[Task details]:
Lines to return, exactly: from the line with "potential 4.8 eV | - |" to the line with "E_sub 0.7 eV | - |" in the entries below, both included.

[Given data]:
Computed values

| crystal | space group | system | method | remark | result | measured |
|---|---|---|---|---|---|---|
| Zr3Rh2PdAl3 | P-62m | (10-10) surface, 18.5 Å film | r2SCAN | - | mean nearest-neighbour (NN) spacing 2.640 Å; z_max − z_min of the slab's atomic positions 16.96 Å; minimum interatomic distance 2.538 Å | - |
| B4HfNb2 | Immm, orthorhombic | neutral Hf-on-Nb antisite (Hf(Nb)), 35-atom cell | PBEsol | - | DOS within ~0.4 eV of EF 0.164 states/eV per atom | - |
| BaAuO2 | R-3m | (11-20) surface, 10.4 Å film | r2SCAN | - | DOS within ~0.2 eV of EF 1.615 states/eV per atom | - |
| YTiGe | I4/mmm | (100) surface, 4.0 Å film | r2SCAN | - | mean nearest-neighbour (NN) spacing 2.719 Å; z_max − z_min of the slab's atomic positions 2.369 Å; minimum interatomic distance 2.621 Å | - |
| Fe2O7P2 (010) | C2/m, monoclinic | 8.0 Å film | PBEsol | doubtful: the cells may differ in a second way, such as a distortion that only some of them made, so their differences needn't come from the stated change | ionization potential 4.8 eV | - |
| Ni4Al | Imma | (001) surface, 5.9 Å film | optPBE-vdW | - | magnetic moment 0.2 μB per atom | - |
| GeHfN4Si | Cm, monoclinic | Ta-on-Hf substitution (Ta(Hf)) (6-fold site), 1 in 4 | PBEsol | - | substitution energy E_sub 1.5 eV | - |
| Ag2GeHgSe4 (100) | I-42m, tetragonal | 11.8 Å film | vdW-DF-C09 | - | electron affinity (EA) 5.0 eV | - |
| high-pressure clinoenstatite (MgSiO3) | C2/c | Sb substituting for Si, 1 in 12 | PET-OMat-S (machine-learned potential) | - | substitution energy E_sub 6.2 eV | - |
| GeHfMg2O6 | R3, rhombohedral | - | HSE06 | doubtful | orientationally averaged effective hole mass (harmonic average) 1.585 m₀ | - |
| Al3RhRu2 (110) | P4/mmm, tetragonal | 8.4 Å film | PET-OMat-S (machine-learned potential) | - | surface energy γ 2.1 J/m2 | - |
| H2MnOCl2 | Pnma | (100) surface, 8.9 Å film | HSE06 | - | theoretical band gap 4.7 eV | - |
| hexagonal BaO3Ti | - | - | HISS | - | theoretical largest eigenvalue gap in the neighborhood of the Fermi level 4.025 eV; theoretical energy gap between occupied and unoccupied states 4.025 eV | BaO3Ti (perovskite): band gap = 3.2 eV (approximate, undoped) |
| ordered SrPd2In1.5Ga0.5 | P-4m2, tetragonal | K-on-Sr substitution (K(Sr)), 1 in 8 | r2SCAN | - | substitution energy E_sub 1.5 eV | - |
| NbSeSi | P4/nmm, tetragonal | Zn-on-Si substitution (Zn(Si)), 1 in 8 | r²SCAN+D3(BJ)-ATM | - | substitution energy E_sub 0.7 eV | - |
| CoNi2Si5V | Imm2, orthorhombic | - | LDA | - | DOS within ~0.2 eV of EF 0.367 states/eV per atom | - |
| C4SiTa2Zr | P3m1, trigonal | - | PBEsol | - | DOS within ~0.2 eV of EF 0.597 states/eV per atom; Voigt–Reuss–Hill shear modulus 57.14 GPa; VRH-averaged elastic modulus E 155.8 GPa; C11 292.9 GPa; C12 126.3 GPa; C13 154.6 GPa | - |
| LiRbSe (100) | P4/nmm, tetragonal | 20.5 Å film | vdW-DF-C09 | doubtful: it includes the strain energy of another functional's geometry | surface energy γ 0.5 J/m2 | - |
| F6PdSb (001) | Fm-3m, cubic | 8.3 Å film | r2SCAN | - | surface energy γ 0.1 J/m2 | - |
| Al3Cu3Ni2 (10-10) | P-62m, hexagonal | 11.2 Å film | PBEsol | - | work function 4.7 eV | - |
| F6GaY (001) | Fm-3m, cubic | 16.2 Å film | BLYP | doubtful: it includes the strain energy of another functional's geometry | surface energy γ 0.6 J/m2 | - |
| Si3Ti2 | P63/mmc, hexagonal | neutral Ti vacancy (V(Ti)), 40-atom cell, Si-rich | LDA | doubtful: it includes the strain energy of another functional's geometry | formation energy 2.3 eV | - |
| CCr2Rh2 (10-11) | R-3m, rhombohedral | 7.0 Å film | r2SCAN | doubtful | surface energy γ 2.0 J/m2 | - |
| ordered Ba0.5Sr0.5Ga3Al0.25In0.75 | I4mm, tetragonal | - | r2SCAN | doubtful | DOS within ~0.4 eV of EF 0.298 states/eV per atom | - |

[Exercise result]:
| Fe2O7P2 (010) | C2/m, monoclinic | 8.0 Å film | PBEsol | doubtful: the cells may differ in a second way, such as a distortion that only some of them made, so their differences needn't come from the stated change | ionization potential 4.8 eV | - |
| Ni4Al | Imma | (001) surface, 5.9 Å film | optPBE-vdW | - | magnetic moment 0.2 μB per atom | - |
| GeHfN4Si | Cm, monoclinic | Ta-on-Hf substitution (Ta(Hf)) (6-fold site), 1 in 4 | PBEsol | - | substitution energy E_sub 1.5 eV | - |
| Ag2GeHgSe4 (100) | I-42m, tetragonal | 11.8 Å film | vdW-DF-C09 | - | electron affinity (EA) 5.0 eV | - |
| high-pressure clinoenstatite (MgSiO3) | C2/c | Sb substituting for Si, 1 in 12 | PET-OMat-S (machine-learned potential) | - | substitution energy E_sub 6.2 eV | - |
| GeHfMg2O6 | R3, rhombohedral | - | HSE06 | doubtful | orientationally averaged effective hole mass (harmonic average) 1.585 m₀ | - |
| Al3RhRu2 (110) | P4/mmm, tetragonal | 8.4 Å film | PET-OMat-S (machine-learned potential) | - | surface energy γ 2.1 J/m2 | - |
| H2MnOCl2 | Pnma | (100) surface, 8.9 Å film | HSE06 | - | theoretical band gap 4.7 eV | - |
| hexagonal BaO3Ti | - | - | HISS | - | theoretical largest eigenvalue gap in the neighborhood of the Fermi level 4.025 eV; theoretical energy gap between occupied and unoccupied states 4.025 eV | BaO3Ti (perovskite): band gap = 3.2 eV (approximate, undoped) |
| ordered SrPd2In1.5Ga0.5 | P-4m2, tetragonal | K-on-Sr substitution (K(Sr)), 1 in 8 | r2SCAN | - | substitution energy E_sub 1.5 eV | - |
| NbSeSi | P4/nmm, tetragonal | Zn-on-Si substitution (Zn(Si)), 1 in 8 | r²SCAN+D3(BJ)-ATM | - | substitution energy E_sub 0.7 eV | - |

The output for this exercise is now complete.